• **Exercise requirements**: Reproduce the entries shown below only from the line with "26. Ge3Sn [I-42d, #122], Sb-for-Sn" down to the line with "31. AlN5Sc2Y2 [C2/m, #12], (100)-oriented", keeping both end lines and copying each one exactly.

• **Entries supplied**:
1. AuBa2InO4 [P4/mmm, #123], Co-for-Au substitution, substitution level 1/4: HSE calculated energy gap between occupied and unoccupied states 2.239 eV, total magnetic moment per cell 2 μ_B, maximum local spin moment 1.924 μ_B
2. HfZr4C5 [C2/m], neutral C vacancy (site 1 of 3), 30-atom cell, from the pure elements: HSE (remark: doubtful: it includes the strain energy of another functional's geometry) E_f 0.68 eV
3. Co4CuTi5 [P4/mmm, #123], (110)-oriented surface, 8.3-Å-thick slab: DFT-LDA work function φ 3.88 eV
4. MgScY2 [P4/mmm, #123]: PET-MAD-S 1.6 (machine-learned potential) (remark: without LO-TO splitting) highest phonon wavenumber at q = 0 (without LO–TO splitting) 214 1/cm
5. NdNi2Ge2 [I4/mmm]: GGA-PBEsol formation energy per atom -0.68 eV/atom
6. AlPdZr2 [P4/mmm, #123]: MACE-MPA-0 (machine-learned potential) lowest ω_opt(Γ) (< 0 if imaginary) 88.55 1/cm
7. C4MoSi2Ta [P3m1, #156], Ga-for-Mo substitution, substitution level 1/4: r²SCAN substitutional energy 0.39 eV
8. Ag2Au3In [P2/m, #10], (001)-oriented surface, 19.2-Å-thick slab: optB88-vdW work function φ 4.74 eV
9. UB12 [Fm-3m], (001) surface, 11.1 Å film: GGA-PBEsol work function φ 5.10 eV [experiment: UB12 (Fm-3m): work function = 2.96 eV (298 K)]
10. HfO2 (hafnium oxide) [C2/m, #12], (100)-oriented surface, 5.2-Å-thick slab: DFT-LDA E_vac − E_CBM 3.17 eV [experiment: HfO2 (phase not stated): electron affinity = 2.7 eV]
11. La6PtZn5 [C2/m, #12], neutral interstitial Zn, relative to the pure elements, supercell of 36 atoms: r²SCAN E_f 0.49 eV
12. Fr4O5Te [I4, #79], vanadium-for-Te substitution, substitution level 1/4: HSE (remark: doubtful: the cell's symmetry or starting geometry may have kept it from a lower structure) calculated widest DOS gap near the Fermi level E_F 1.350 eV, calculated energy gap between occupied and unoccupied states 1.350 eV, maximum local spin moment 0.276 μ_B
13. La5O12Sn2 [C2/m, #12], neutral vacancy on the O sublattice (site 1 of 4), relative to the pure elements, supercell of 38 atoms: r²SCAN (remark: doubtful: it includes the strain energy of another functional's geometry) E_f 0.45 eV
14. MgO10P2V2 [C2/m, #12], neutral vacancy on the O sublattice (site 1 of 4), simulation box of 30 atoms: vdW-DF-cx total magnetic moment per cell 6 μ_B, maximum local spin moment 2.304 μ_B
15. SeTe3W2 [P-3m1, #164]: r²SCAN+rVV10 a-axis length 3.476 Å, length of lattice vector c 27.92 Å
16. Ta3Au [P4/mmm], neutral Ta-on-Au antisite, 32-atom cell: LAK average DOS within approximately ±0.4 eV of the Fermi level 0.796 states/eV per atom
17. Pb7S8Sn [P4/mmm, #123], neutral vacancy on the Pb sublattice (site 1 of 4), relative to the pure elements, supercell of 32 atoms: r²SCAN (remark: doubtful: a reported test of magnetic order or of stability may not show what is said of it) E_f 2.42 eV
18. CaO4Ti2 [Cmcm, #63], Mo-for-Ti substitution, substitution level 1/12: HSE (remark: doubtful: the cell isn't fully relaxed) average DOS within approximately ±0.4 eV of the Fermi level 0.027 states/eV per atom, total magnetic moment per cell 0.000 μ_B, maximum local spin moment 1.320 μ_B
19. TiZn3, (0001)-oriented film, thickness t ≈ 8 Å: r²SCAN average DOS within approximately ±0.2 eV of the Fermi level 0.787 states/eV per atom
20. ZnO (zinc oxide) [Pbca, #61], (100)-oriented surface, 8.2-Å-thick slab: HSEsol calculated smallest direct gap 2.838 eV [experiment: bulk ZnO (wurtzite, P63mc): band gap = 3.2 eV]
21. Y2FeCo3 [P63/mmc], (10-10) surface, 8.8 Å film: r²SCAN (remark: doubtful: it includes the strain energy of another functional's geometry) surface energy γ 1.27 J/m²
22. CoNi3GeSi3 [R3]: r²SCAN a-axis length 6.334 Å, length of lattice vector c 7.793 Å
23. CsTl3Cd2Ti2O8 [P-4]: MACE-MPA-0 (machine-learned potential) highest Gamma-point phonon wavenumber of the calculated cell 704.3 1/cm
24. As2CuYb [P4/nmm, #129]: HSE average DOS within approximately ±0.2 eV of the Fermi level 0.456 states/eV per atom
25. Ti2NbPd8 [P-1], Cu substituting for Pd (site 1 of 4), 1 in 24: BEEF-vdW (remark: doubtful: it includes the strain energy of another functional's geometry) substitutional energy 0.62 eV
26. Ge3Sn [I-42d, #122], Sb-for-Sn substitution, substitution level 1/8: r²SCAN substitutional energy 0.64 eV
27. O3Sn2Zn [Pmmn, #59], ultrathin sheet, 1-layer: rVV10 valence band maximum below the vacuum level 5.37 eV
28. Ag4BaMg2Zn [R-3m, #166], (11-20)-oriented surface, 4.6-Å-thick slab: r²SCAN (remark: doubtful) average DOS within approximately ±0.2 eV of the Fermi level 0.317 states/eV per atom
29. AuI7Pb2 [P-1, #2]: r²SCAN+SOC reciprocal of the direction-averaged inverse hole effective mass 1.468 m_0
30. NbMo2Se4Te2, Bi substituting for Mo (next to 6 Se) in a sheet, 1 in 6: N12 average DOS within approximately ±0.4 eV of the Fermi level 0.541 states/eV per atom
31. AlN5Sc2Y2 [C2/m, #12], (100)-oriented surface, 14.1-Å-thick slab: HSE E_vac − E_CBM 2.61 eV
32. GaInSb2 [Pmn21, #31]: HSE calculated widest DOS gap near the Fermi level E_F 0.403 eV, calculated energy gap between occupied and unoccupied states 0.403 eV [experiment: Ga0.5In0.5Sb (alloy, F-43m): band gap = 0.43 eV]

DFT results

| compound | space group | case | theory | remark | result |
|---|---|---|---|---|---|
| a-In–Ga–Zn–O with cation ratio In:Ga:Zn = 2:2:1 | - | O atom (bonded to 3 In at 2.00 to 2.10 Å), pristine, quenched model 1 | r2SCAN meta-GGA | such values missed their lab check; a learned potential made the glass | quadrupole coupling C_Q of ¹⁷O 4.46 MHz; field-gradient asymmetry η 0.58 |
| HfO2:Ce (Pca2₁, Ce on 6.25% of cation sites) | - | film constrained in plane to the (001) net of the polar phase, biaxially strained by -2%, own lowest-energy orientation, alloy modeled by one Hf30Ce2O64 SQS | r2SCAN+rVV10 | - | volume per cation site 33.54 Å³; mean in-plane stress (positive if tensile) -0.9 GPa |
| isolated slab with 6 metal-atom layers built from bulk antipolar Pbca HfO2 in the (100) orientation | - | Miller indices refer to a 10.0 × 5.2 × 5.0 Å cell, 1 O per 26 Å² cell on each surface replaced by 2 F each | r2SCAN+rVV10 | not checked against measurements | effective coordination number in cation layer 1 (counted from the surface, mean of both faces) 5.8; effective coordination number in cation layer 2 (counted from the surface, mean of both faces) 6.8; effective coordination number in cation layer 3 (counted from the surface, mean of both faces) 6.9 |
| zinc-blende GeSi | F-43m | substitutional Zr impurity at the Ge site (Zr_Ge), ordered approximant, 1e20 defects/cc, charge state 0, Zr in its relaxed off-site position | PBEsol (partly with r2SCAN force constants) + T-matrix and Boltzmann transport | the same calculation in r2SCAN missed its lab check; from a small supercell, whose images affect the defect strongly; the real, disordered material conducts heat much less well | mean phonon-defect scattering rate (0.5 THz) 0.057 ns⁻¹; mean phonon-defect scattering rate (1 THz) 1.0 ns⁻¹; mean phonon-defect scattering rate (1.5 THz) 7.5 ns⁻¹; mean phonon-defect scattering rate (2 THz) 90 ns⁻¹; mean phonon-defect scattering rate (3 THz) 92 ns⁻¹; mean phonon-defect scattering rate (4 THz) 76 ns⁻¹ |
| CsCl-type ZrOs | - | r2SCAN-relaxed structure | r2SCAN+SOC | - | product ρλ of resistivity and mean free path (constant mean free path) 21.3 ×10⁻¹⁶ Ω m² |
| bixbyite indium oxide | Ia-3 | Zn–H complex (Zn_In–H_i), charge 0, C1 symmetry, local vibrational mode: the highest of 3, mainly a stretch of O-H | r2SCAN meta-GGA | - | share of the mode's kinetic energy (on the defect's H) 0.93; share of the mode's kinetic energy (on an O 1.01 Å from the defect's H) 0.07; angle of the motion from a ⟨110⟩ direction (for the defect's H) 10 degrees |
| wurtzite GaN | P63mc | F on N's site next to Mg on Ga's site, charge +1, atom: N with 3 Ga at 1.91 to 1.92 Å and 1 Mg at 1.99 Å, 2.0 Å from the defect | PBEsol ΔSCF on r2SCAN geometries | such values missed their lab check | core-level N 1s binding-energy shift (relative to the perfect crystal) -0.29 eV |
| CH3N adsorption on Si-terminated MnP-type RhSi(011), axes ordered b < a < c | - | - | optB88-vdW//rev-vdW-DF2 | the same calculation in rev-vdW-DF2 missed its lab check | formation energy (against CH4(g), NH3(g) and H2(g)) 1.29 eV |
| W (110), bare | - | reaction C5H7O2* + H2 → Hacac + H* at a full inhibitor layer of acetylacetone (enol) (bound by Hacac → C5H7O2* + ½ H2; 2.7 per nm²), 1.48 nm² supercell | RPBE//r2SCAN+rVV10 | r2SCAN+rVV10 missed its lab check on layers' densities and losses | activation barrier (from the adsorbed state) 0.72 eV; transition-state energy (relative to the separated reactants) 0.75 eV; largest barrier from a minimum on the path itself 1.47 eV; reaction energy (from the separated reactants to the adsorbed products) 0.02 eV; reaction energy (from the separated reactants to the separated products) -0.20 eV; desorption energy of the gaseous product -0.22 eV |
| the reaction Si2H6* → 2 SiH3* on Mo(110) precovered with 3.6 Br per nm² | - | 1.12 nm² cell | harmonic transition-state theory on r2SCAN+rVV10//rev-vdW-DF2 | the same calculation in rev-vdW-DF2 missed its lab check on clean surfaces' barriers; it may split as it lands; only an estimate, as no saddle converged; further bonds break past the saddle | log10 of the forward rate constant in s⁻¹ (200 °C) 13.0; log10 of the forward rate constant in s⁻¹ (300 °C) 12.9; log10 of the forward rate constant in s⁻¹ (400 °C) 12.7 |
| (111) surface of iridium carrying 3.9 F per nm² on the terrace | - | etch step *IrF + *F → IrF2(g) (the Ir is an adatom, and takes F from the terrace), 1.02 nm² surface cell | r2SCAN+rVV10 | a structure isn't fully relaxed | Bader charge of the reacting Ir atom at the transition state 0.77 e; Bader charge of the reacting F atom at the transition state -0.56 e |
| bare Pnma-NiSi(010) (shortest cell edge along b) | - | C atom (in C3H10AlN; bonded to 3 H and N; one of 3 alike) of reacted AlH3(NMe3) (split into C3H11AlN (on Ni and Si) and H (on Si)), adsorbate coverage of 0.89 per nm² | r2SCAN ΔSCF on r2SCAN+rVV10 geometries | its lab check passed, but had no case like this; the thin slab distorts; the surface is metastable, as it has a lower form; other products may be lower; the hole is probably overscreened in this small cell | core-level C 1s binding energy (from the Fermi level, calibrated to one measured line) 286.99 eV |
| chlorine substituting for oxygen in amorphous InGaZnO4 | - | Fermi level at the conduction band edge, reference states ½Cl2 and ½O2, oxygen site with original nearest neighbors Ga (1.83 Å) and In (2.11, 2.18, 2.27 Å) | HISS | a learned potential made the glass; not checked against measurements; one site in one model; a lower form of another sort isn't counted | formation energy (charge +1) 3.60 eV |
| a-In–Ga–Zn–O with cation ratio In:Ga:Zn = 4:2:3 | - | O atom (bonded to 2 In and 1 Ga; 2.91 Å from the defect) at interstitial H (charge -1; as a hydroxyl; nearest metals In at 2.4 Å, In at 2.5 Å, Ga at 2.9 Å, Ga at 2.9 Å and In at 3.1 Å) | HSE06 on r2SCAN geometries | such values missed their lab check; a learned potential made the glass; it may ionize in a larger cell; metals trap two of the electrons, and in HSE06 such forms are almost never as stable as charge +1; includes a lasting rearrangement of the glass | quadrupole coupling C_Q of ¹⁷O 5.48 MHz |
| gaseous Sn(dmamp)2 | - | name: bis(1-dimethylamino-2-methyl-2-propoxo)tin | ωB97M-V without VV10//ωB97X-D3(BJ) | not checked against measurements | mean static electronic polarizability 31.8 Å³ |
| m-HfO2(001) on a-SiO2 | - | Si atom (bonded to 1 H at 1.55 Å and 3 O at 1.60 to 1.63 Å; bonded to the added H; 0.8 Å into the amorphous SiO2 from the interface) at an O vacancy with added 2 H (charge +2; 0.1 Å into the monoclinic HfO2 from the interface) in a stack | HSE06 ΔSCF | atoms' shifts narrowly missed their lab check; one small model of the interface; the frozen core made Si's shifts 12% too large in test molecules | core-level Si 2p binding-energy shift (relative to the mean line inside the amorphous SiO2 without the defect) 0.68 eV |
Calculated properties

| crystal | space group | system | method | remark | result |
|---|---|---|---|---|---|
| Mn3Ru2CoAs3 | Amm2 | (010) surface, 11.0 Å film | r2SCAN | - | density of states within about 0.2 eV of the Fermi level 0.393 states/eV per atom; spin polarisation near the Fermi level 5.79 %; largest spin moment on one atom 4.075 μB |
| Cr3CN | Cmcm | (110) surface, 5.3 Å film | HSE06 | - | density of states within about 0.2 eV of the Fermi level 0.421 states/eV per atom |
| Mn4AlSnC2 | P-6m2 | (11-20) surface, 4.4 Å film | HISS | not the ground state | density of states within about 0.2 eV of the Fermi level 0.157 states/eV per atom; spin polarisation near the Fermi level 59.32 %; largest spin moment on one atom 3.319 μB |
| Sc4FeRh3 | I4/mmm | (100) surface, 4.5 Å film | PBEsol | - | density of states within about 0.2 eV of the Fermi level 1.226 states/eV per atom; spin polarisation near the Fermi level -47.18 %; largest spin moment on one atom 2.022 μB |
| Sc4GaGeC2 | P-6m2 | (11-20) surface, 6.5 Å film | r2SCAN+SOC | doubtful | density of states within about 0.2 eV of the Fermi level 0.372 states/eV per atom |
| Au3CuIn | P21/c | (001) surface, 16.6 Å film | r2SCAN+SOC | doubtful | density of states within about 0.2 eV of the Fermi level 0.283 states/eV per atom |
| Pt3In | I4/mmm | (100) surface, 6.1 Å film | PBEsol | - | density of states within about 0.2 eV of the Fermi level 0.883 states/eV per atom |
| MgIrZn | - | (110) film, about 9 Å thick, with In for the outermost Mg | HISS+SOC | - | density of states within about 0.2 eV of the Fermi level 0.364 states/eV per atom |
| Ti2Al3 | - | (100)-oriented slab, about 8 Å thick ({110} on the underlying cubic axes), with Ge for the outermost Al | r2SCAN | - | density of states within about 0.2 eV of the Fermi level 0.689 states/eV per atom |
| Zr2Ni2Ag | P4/mbm | (100) surface, 10.5 Å film | EV93 | doubtful: the average over energy may be far from the value at the Fermi level itself, and can even change the other way | density of states within about 0.2 eV of the Fermi level 0.761 states/eV per atom |
| Ti3InN | C2/m | (010) surface, 6.2 Å film | r2SCAN | - | density of states within about 0.2 eV of the Fermi level 0.891 states/eV per atom |
| MgNi4As2 | P42/mnm | (001) surface, 9.1 Å film | PBEsol | - | density of states within about 0.2 eV of the Fermi level 0.746 states/eV per atom |
| BaPdAg2In4 | R-3m | (10-10) surface, 6.7 Å film | PBEsol | - | density of states within about 0.2 eV of the Fermi level 0.451 states/eV per atom |
| Rh5Al | Cmmm | (100) surface, 11.3 Å film | BEEF-vdW | - | density of states within about 0.2 eV of the Fermi level 1.349 states/eV per atom |
| MgSc2Pd4Sn | R-3m | (11-20) surface, 11.4 Å film | vdW-DF2 | - | density of states within about 0.2 eV of the Fermi level 0.562 states/eV per atom |
| Pt2Ni5 | C2/m | (001) surface, 11.3 Å film | PBEsol | - | density of states within about 0.2 eV of the Fermi level 1.688 states/eV per atom; spin polarisation near the Fermi level -63.88 %; largest spin moment on one atom 0.840 μB |
| CuZn2Al | I4/mmm | (100) surface, 7.5 Å film | r2SCAN+D4 | doubtful | density of states within about 0.2 eV of the Fermi level 0.433 states/eV per atom |
| Cu3Au-type PtCu3 | - | (311) surface, 6.6 Å film | vdW-DF3-opt2 | - | density of states within about 0.2 eV of the Fermi level 0.402 states/eV per atom |
| ZrNi5B2 | Immm | - | PBEsol | - | density of states within about 0.2 eV of the Fermi level 0.428 states/eV per atom; shear modulus (Hill average) 117.1 GPa; Young's modulus (Hill average) 302.4 GPa; Poisson's ratio (Hill average) 0.291; longitudinal speed of sound in a polycrystal 6.979 km/s; transverse speed of sound in a polycrystal 3.786 km/s |
| HfCoAl2 | Cmcm | (001) surface, 16.5 Å film | HSE06 | - | density of states within about 0.2 eV of the Fermi level 0.262 states/eV per atom |
| TiPd7 | I4/mmm | (100) surface, 3.9 Å film | PBEsol | - | density of states within about 0.2 eV of the Fermi level 1.010 states/eV per atom |
| Mg3ZrPt2 | Pmc21 | (110) surface, 3.7 Å film | r2SCAN | - | density of states within about 0.2 eV of the Fermi level 0.491 states/eV per atom |
| V3Se4 | P63/m | (0001) surface, 6.6 Å film | r2SCAN | - | density of states within about 0.2 eV of the Fermi level 0.835 states/eV per atom |
| Ir4Cu | I4/m | (101) surface, 9.6 Å film | r2SCAN | - | density of states within about 0.2 eV of the Fermi level 0.922 states/eV per atom |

• **Response for this exercise**:
26. Ge3Sn [I-42d, #122], Sb-for-Sn substitution, substitution level 1/8: r²SCAN substitutional energy 0.64 eV
27. O3Sn2Zn [Pmmn, #59], ultrathin sheet, 1-layer: rVV10 valence band maximum below the vacuum level 5.37 eV
28. Ag4BaMg2Zn [R-3m, #166], (11-20)-oriented surface, 4.6-Å-thick slab: r²SCAN (remark: doubtful) average DOS within approximately ±0.2 eV of the Fermi level 0.317 states/eV per atom
29. AuI7Pb2 [P-1, #2]: r²SCAN+SOC reciprocal of the direction-averaged inverse hole effective mass 1.468 m_0
30. NbMo2Se4Te2, Bi substituting for Mo (next to 6 Se) in a sheet, 1 in 6: N12 average DOS within approximately ±0.4 eV of the Fermi level 0.541 states/eV per atom
31. AlN5Sc2Y2 [C2/m, #12], (100)-oriented surface, 14.1-Å-thick slab: HSE E_vac − E_CBM 2.61 eV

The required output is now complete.